* [PROMPT]: Return the line containing "W -0.001 7.769 10.48" and all lines after it exactly; stop at the end of the material.

==============================

Relaxed structures from a DFT study of an adlayer of NO on W(110)

They can include metastable forms and reference structures, such as a clean host or a free molecule. Learned potentials proposed many of the starting structures, and made any amorphous part.

A slab (NOW64), relaxed in rev-vdW-DF2 with the first 32 atoms held:
66
Lattice="10.9878 0 0 -3.6626 10.3594 0 0 0 22.5" pbc="T T F"
W 0 0 6
W 2.747 0 6
W 5.494 0 6
W 8.241 0 6
W -0.916 2.59 6
W 1.831 2.59 6
W 4.578 2.59 6
W 7.325 2.59 6
W -1.831 5.18 6
W 0.916 5.18 6
W 3.663 5.18 6
W 6.41 5.18 6
W -2.747 7.769 6
W 0 7.769 6
W 2.747 7.769 6
W 5.494 7.769 6
W 0.916 1.295 8.243
W 3.663 1.295 8.243
W 6.41 1.295 8.243
W 9.156 1.295 8.243
W 0 3.885 8.243
W 2.747 3.885 8.243
W 5.494 3.885 8.243
W 8.241 3.885 8.243
W -0.916 6.475 8.243
W 1.831 6.475 8.243
W 4.578 6.475 8.243
W 7.325 6.475 8.243
W -1.831 9.064 8.243
W 0.916 9.064 8.243
W 3.663 9.064 8.243
W 6.41 9.064 8.243
W 2.732 0.006 10.496
W 5.492 0.002 10.485
W 8.24 0.001 10.489
W -0.896 2.579 10.508
W 1.833 2.591 10.502
W 4.575 2.599 10.498
W 7.328 2.589 10.483
W 0.924 5.18 10.499
W 3.683 5.186 10.466
W 6.413 5.178 10.489
W 9.156 5.179 10.481
W -2.744 7.768 10.488
W -0.001 7.769 10.48
W 2.747 7.769 10.491
W 5.495 7.77 10.493
W 7.321 10.345 10.465
W 9.158 1.292 12.64
W 1.831 6.493 12.637
W 4.576 6.46 12.647
W -1.833 9.06 12.649
W 6.418 9.061 12.642
W 3.738 1.246 12.65
W 6.421 1.291 12.657
W -0.069 3.944 12.706
W 2.759 3.853 12.725
W 5.484 3.881 12.661
W 8.238 3.887 12.655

==============================

* [ANSWER TO THIS TASK]:
W -0.001 7.769 10.48
W 2.747 7.769 10.491
W 5.495 7.77 10.493
W 7.321 10.345 10.465
W 9.158 1.292 12.64
W 1.831 6.493 12.637
W 4.576 6.46 12.647
W -1.833 9.06 12.649
W 6.418 9.061 12.642
W 3.738 1.246 12.65
W 6.421 1.291 12.657
W -0.069 3.944 12.706
W 2.759 3.853 12.725
W 5.484 3.881 12.661
W 8.238 3.887 12.655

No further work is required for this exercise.